▶ **Work item**: When you reach the line containing "edges) | 0.47 |" in the records below, start copying exactly, and stop once you have copied the line containing "DFT results".

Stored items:

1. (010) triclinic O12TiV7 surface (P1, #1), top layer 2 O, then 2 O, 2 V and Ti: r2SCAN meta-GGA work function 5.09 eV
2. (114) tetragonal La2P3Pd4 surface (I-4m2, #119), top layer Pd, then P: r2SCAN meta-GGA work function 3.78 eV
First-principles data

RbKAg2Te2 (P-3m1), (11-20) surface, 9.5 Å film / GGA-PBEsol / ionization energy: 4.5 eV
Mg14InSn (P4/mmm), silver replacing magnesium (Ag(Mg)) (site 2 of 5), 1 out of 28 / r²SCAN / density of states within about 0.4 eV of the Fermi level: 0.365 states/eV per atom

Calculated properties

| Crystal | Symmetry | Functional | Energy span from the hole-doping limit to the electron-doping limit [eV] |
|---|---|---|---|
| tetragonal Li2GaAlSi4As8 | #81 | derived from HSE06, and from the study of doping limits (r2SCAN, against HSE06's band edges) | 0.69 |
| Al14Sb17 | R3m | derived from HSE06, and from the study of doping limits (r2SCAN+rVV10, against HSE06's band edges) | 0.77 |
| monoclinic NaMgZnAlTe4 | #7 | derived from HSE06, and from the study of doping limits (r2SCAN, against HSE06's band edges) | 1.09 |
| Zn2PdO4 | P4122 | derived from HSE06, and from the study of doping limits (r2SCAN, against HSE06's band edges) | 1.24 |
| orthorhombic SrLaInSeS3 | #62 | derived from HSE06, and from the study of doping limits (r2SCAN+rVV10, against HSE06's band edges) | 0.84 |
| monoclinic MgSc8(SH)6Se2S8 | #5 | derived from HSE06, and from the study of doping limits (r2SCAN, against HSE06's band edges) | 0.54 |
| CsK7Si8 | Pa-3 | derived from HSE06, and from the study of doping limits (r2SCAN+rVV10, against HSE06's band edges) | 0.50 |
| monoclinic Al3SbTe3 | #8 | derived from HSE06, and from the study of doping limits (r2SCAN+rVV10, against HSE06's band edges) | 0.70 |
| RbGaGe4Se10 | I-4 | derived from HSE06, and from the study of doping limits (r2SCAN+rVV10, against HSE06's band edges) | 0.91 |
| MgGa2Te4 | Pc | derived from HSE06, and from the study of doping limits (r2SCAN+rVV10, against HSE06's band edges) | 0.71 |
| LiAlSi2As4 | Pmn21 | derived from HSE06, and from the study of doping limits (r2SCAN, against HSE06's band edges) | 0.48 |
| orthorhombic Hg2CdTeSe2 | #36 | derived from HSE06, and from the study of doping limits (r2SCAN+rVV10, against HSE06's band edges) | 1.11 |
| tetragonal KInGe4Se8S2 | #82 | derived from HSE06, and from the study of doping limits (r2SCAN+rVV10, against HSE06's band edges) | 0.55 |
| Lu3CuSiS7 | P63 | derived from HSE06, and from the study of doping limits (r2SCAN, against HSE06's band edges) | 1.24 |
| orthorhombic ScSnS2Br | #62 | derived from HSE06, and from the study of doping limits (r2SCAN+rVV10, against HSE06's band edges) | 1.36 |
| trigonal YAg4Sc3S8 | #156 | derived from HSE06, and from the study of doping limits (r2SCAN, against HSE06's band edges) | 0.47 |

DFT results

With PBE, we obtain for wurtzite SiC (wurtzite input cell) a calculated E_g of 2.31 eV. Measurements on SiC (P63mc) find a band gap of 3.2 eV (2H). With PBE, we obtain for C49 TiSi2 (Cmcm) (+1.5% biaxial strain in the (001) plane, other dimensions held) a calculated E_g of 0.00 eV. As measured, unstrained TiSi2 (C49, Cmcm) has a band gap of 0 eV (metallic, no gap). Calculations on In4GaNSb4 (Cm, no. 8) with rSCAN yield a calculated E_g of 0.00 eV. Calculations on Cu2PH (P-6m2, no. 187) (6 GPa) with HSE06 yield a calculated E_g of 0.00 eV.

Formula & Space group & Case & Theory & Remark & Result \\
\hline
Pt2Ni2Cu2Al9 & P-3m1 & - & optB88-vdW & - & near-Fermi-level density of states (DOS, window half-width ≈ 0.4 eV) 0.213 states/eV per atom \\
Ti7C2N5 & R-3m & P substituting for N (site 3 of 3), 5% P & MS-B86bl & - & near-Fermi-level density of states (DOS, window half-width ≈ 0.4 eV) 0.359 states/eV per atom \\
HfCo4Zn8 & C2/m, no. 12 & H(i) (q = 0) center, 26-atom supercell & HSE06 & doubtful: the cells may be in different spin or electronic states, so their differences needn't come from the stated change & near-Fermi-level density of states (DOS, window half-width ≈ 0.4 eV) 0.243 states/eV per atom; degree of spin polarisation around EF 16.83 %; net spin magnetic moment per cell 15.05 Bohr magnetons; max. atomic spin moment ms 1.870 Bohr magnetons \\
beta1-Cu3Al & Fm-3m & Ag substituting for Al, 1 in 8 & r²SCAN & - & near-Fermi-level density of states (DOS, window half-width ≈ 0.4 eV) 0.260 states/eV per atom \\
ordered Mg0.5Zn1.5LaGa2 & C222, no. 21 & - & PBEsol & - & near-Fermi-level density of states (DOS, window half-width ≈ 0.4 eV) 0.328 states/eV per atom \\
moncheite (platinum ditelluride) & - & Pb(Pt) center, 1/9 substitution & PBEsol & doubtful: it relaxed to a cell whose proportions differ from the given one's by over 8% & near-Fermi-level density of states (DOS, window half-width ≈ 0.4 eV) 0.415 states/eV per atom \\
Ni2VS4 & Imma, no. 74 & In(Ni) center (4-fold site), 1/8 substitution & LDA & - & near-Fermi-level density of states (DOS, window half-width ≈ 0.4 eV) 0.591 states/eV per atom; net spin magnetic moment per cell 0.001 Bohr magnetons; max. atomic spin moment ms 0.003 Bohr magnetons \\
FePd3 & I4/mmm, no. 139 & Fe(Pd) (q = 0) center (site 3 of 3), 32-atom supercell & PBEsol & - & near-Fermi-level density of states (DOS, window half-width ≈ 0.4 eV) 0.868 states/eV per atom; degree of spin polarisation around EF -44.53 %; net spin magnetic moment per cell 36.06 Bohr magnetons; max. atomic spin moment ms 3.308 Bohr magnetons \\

▶ **Response to this exercise**:
| trigonal YAg4Sc3S8 | #156 | derived from HSE06, and from the study of doping limits (r2SCAN, against HSE06's band edges) | 0.47 |

DFT results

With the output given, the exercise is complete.